== Problem to work on ==
Determine how many lines in the listing hold "bulk" and give only that number.

◆ ◆ ◆

- amorphous SiO2/HfO2 gate stack with 75% Pb–25% La oxide dipole layer: ML-DFT (r2SCAN) (remark: a learned potential made the glass; this method failed a lab check; the HfO2 is largely crystalline) ΔV_th -0.85 V
- CoSn (10-10)/CaBr2 (100) contact: ML-r2SCAN+rVV10 with HSE06 band edges (remark: this method failed a lab check) electron Schottky barrier 2.7 eV
- V3In3Fe5O18 (P-1, no. 2): ML-DFT (r2SCAN) clamped-ion dielectric permittivity ε(∞) 6.8
- UTaC2 (R-3m, no. 166): ML-DFT (r2SCAN) bulk modulus B 237 GPa
- non-crystalline P0.79La0.12Nb0.09O2.38: ML-DFT (r2SCAN) (remark: a learned potential made the glass) static dielectric constant 8
- Fe3Ta/a-ZrO2 gate stack: ML-DFT (r2SCAN) (remark: a learned potential made the glass; this method failed a lab check) effective gate work function φ_m,eff 4.1 eV
- amorphous As54Ge18Sn28: ML-DFT (r2SCAN) (remark: a learned potential made the glass) static dielectric constant 26
- C3H9BF3P (P21/m, no. 11), fluorine vacancy: ML-hybrid DFT (HSE06) (remark: further charges may be stable) ε(+1/0) − E_v 3.8 eV
- amorphous Si73Mg21Zr6 oxide: ML-DFT (r2SCAN) (remark: a learned potential made the glass) estimated band gap E_g including band-tail states 4.2 eV
- Na4Bi2O5 (P-1, no. 2): ML-DFT (r2SCAN) high-frequency dielectric constant ε_∞ (r2SCAN) 3.7
- LaMgCuAg (R3m): ML-DFT (r2SCAN) bulk modulus B 56 GPa
- BaSrSeF2 (P4mm), interstitial F: ML-hybrid DFT (HSE06) (remark: further charges may be stable) acceptor ionization energy (0/−1) 0.7 eV
- MgRh2B (Pmma, no. 51): ML-DFT (r2SCAN) bulk resistivity at room temperature 8 uOhm cm
- non-crystalline Ge0.2Sb0.67Se0.13: ML-r2SCAN with HSE06's shift (remark: a learned potential made the glass; this method failed a lab check) estimated Tauc band gap 0.3 eV
- Zn10Pt3O16 (C2/m, no. 12): ML-r2SCAN+U estimated energy band gap 1.5 eV
- KRbP2F12 (P63, no. 173): ML-hybrid DFT (HSE06) clamped-ion dielectric permittivity ε(∞) 1.9
- amorphous Ti82Pb10W8 oxide: ML-r2SCAN+rVV10 (remark: a learned potential made the glass) formation energy relative to the pure elements -3.1 eV per atom
- amorphous Ga42Se42As16: ML-DFT (r2SCAN) (remark: a learned potential made the glass) static dielectric constant 13
- non-crystalline Bi0.31Ga0.3Hf0.23Sn0.16O1.695: ML-r2SCAN with HSE06's shift (remark: a learned potential made the glass; this method failed a lab check) estimated Tauc band gap 3.6 eV
- Li4U3As10 (I4/mmm, no. 139): ML-r2SCAN+rVV10 heat of formation -0.7 eV per atom
- Mg2V6Sn5O26 (Cc, no. 9): ML-hybrid DFT (HSE06) heat of formation -2.2 eV per atom
- HfZrSe2 (P-6m2): ML-DFT (r2SCAN) bulk modulus B 132 GPa
- InGaAs2 (001) covered by YB12: ML-DFT (r2SCAN) interface energy per unit area 1.6 J m-2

◆ ◆ ◆

== Exercise output ==
4